# PROBLEM DESCRIPTION:
Which lines in the records below contain the word "biaxial"? Copy each of them.

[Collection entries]
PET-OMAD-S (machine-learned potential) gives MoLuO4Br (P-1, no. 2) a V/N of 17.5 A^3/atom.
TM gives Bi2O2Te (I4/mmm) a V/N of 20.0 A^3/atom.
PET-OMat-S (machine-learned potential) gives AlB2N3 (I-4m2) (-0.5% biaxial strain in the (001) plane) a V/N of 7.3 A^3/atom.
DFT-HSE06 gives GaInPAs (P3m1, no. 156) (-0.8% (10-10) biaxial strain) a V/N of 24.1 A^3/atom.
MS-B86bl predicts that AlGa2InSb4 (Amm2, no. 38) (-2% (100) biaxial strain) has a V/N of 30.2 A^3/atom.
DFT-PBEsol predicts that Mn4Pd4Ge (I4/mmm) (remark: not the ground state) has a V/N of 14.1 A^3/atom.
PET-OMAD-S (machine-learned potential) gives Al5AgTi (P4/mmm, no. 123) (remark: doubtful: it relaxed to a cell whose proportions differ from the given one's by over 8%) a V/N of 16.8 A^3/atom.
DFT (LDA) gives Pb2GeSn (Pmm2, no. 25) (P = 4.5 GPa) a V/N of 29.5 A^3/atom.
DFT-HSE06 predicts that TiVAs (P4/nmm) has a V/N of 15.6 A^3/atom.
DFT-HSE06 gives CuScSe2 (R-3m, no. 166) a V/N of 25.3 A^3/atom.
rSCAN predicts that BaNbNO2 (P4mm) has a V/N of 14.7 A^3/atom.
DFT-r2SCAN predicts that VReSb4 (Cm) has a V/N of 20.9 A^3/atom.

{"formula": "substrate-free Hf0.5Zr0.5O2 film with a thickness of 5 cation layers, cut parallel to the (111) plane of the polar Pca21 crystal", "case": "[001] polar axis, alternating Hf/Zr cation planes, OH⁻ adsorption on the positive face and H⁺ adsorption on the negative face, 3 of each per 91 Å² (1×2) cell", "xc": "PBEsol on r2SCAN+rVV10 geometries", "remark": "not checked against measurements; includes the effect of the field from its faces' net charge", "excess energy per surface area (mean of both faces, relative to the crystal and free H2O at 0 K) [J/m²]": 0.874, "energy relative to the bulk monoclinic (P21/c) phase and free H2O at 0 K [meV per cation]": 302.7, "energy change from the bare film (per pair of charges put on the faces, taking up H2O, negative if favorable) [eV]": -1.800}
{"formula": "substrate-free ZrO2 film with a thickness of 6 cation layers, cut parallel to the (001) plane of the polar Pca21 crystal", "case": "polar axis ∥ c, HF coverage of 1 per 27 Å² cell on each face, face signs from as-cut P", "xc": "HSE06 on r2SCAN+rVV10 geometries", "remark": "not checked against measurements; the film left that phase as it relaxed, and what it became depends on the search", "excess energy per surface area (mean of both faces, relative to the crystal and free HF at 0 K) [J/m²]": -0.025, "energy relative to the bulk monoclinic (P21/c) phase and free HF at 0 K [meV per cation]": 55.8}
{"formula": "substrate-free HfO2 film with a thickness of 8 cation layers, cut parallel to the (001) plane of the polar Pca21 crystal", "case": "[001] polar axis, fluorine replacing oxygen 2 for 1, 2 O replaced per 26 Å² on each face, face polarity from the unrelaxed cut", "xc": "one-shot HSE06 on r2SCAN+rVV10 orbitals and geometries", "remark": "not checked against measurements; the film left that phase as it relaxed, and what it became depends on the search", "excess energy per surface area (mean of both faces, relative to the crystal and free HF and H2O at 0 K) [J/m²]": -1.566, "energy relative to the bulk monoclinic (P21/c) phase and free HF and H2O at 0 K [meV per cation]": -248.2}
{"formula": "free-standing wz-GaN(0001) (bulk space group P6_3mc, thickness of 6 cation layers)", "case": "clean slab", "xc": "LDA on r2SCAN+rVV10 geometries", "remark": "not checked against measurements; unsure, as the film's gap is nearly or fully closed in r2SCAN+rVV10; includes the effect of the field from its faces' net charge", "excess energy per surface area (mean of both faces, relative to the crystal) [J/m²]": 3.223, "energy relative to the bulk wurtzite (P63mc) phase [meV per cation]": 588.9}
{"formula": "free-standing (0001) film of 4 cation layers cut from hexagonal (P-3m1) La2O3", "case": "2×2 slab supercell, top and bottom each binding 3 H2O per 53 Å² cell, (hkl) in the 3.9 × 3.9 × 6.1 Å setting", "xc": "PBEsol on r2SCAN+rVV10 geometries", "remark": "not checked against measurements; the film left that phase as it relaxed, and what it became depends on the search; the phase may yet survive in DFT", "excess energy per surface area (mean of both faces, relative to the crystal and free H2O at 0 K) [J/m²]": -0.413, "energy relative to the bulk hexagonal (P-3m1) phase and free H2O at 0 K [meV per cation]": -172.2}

# OUTPUT FOR THIS EXERCISE:
PET-OMat-S (machine-learned potential) gives AlB2N3 (I-4m2) (-0.5% biaxial strain in the (001) plane) a V/N of 7.3 A^3/atom.
DFT-HSE06 gives GaInPAs (P3m1, no. 156) (-0.8% (10-10) biaxial strain) a V/N of 24.1 A^3/atom.
MS-B86bl predicts that AlGa2InSb4 (Amm2, no. 38) (-2% (100) biaxial strain) has a V/N of 30.2 A^3/atom.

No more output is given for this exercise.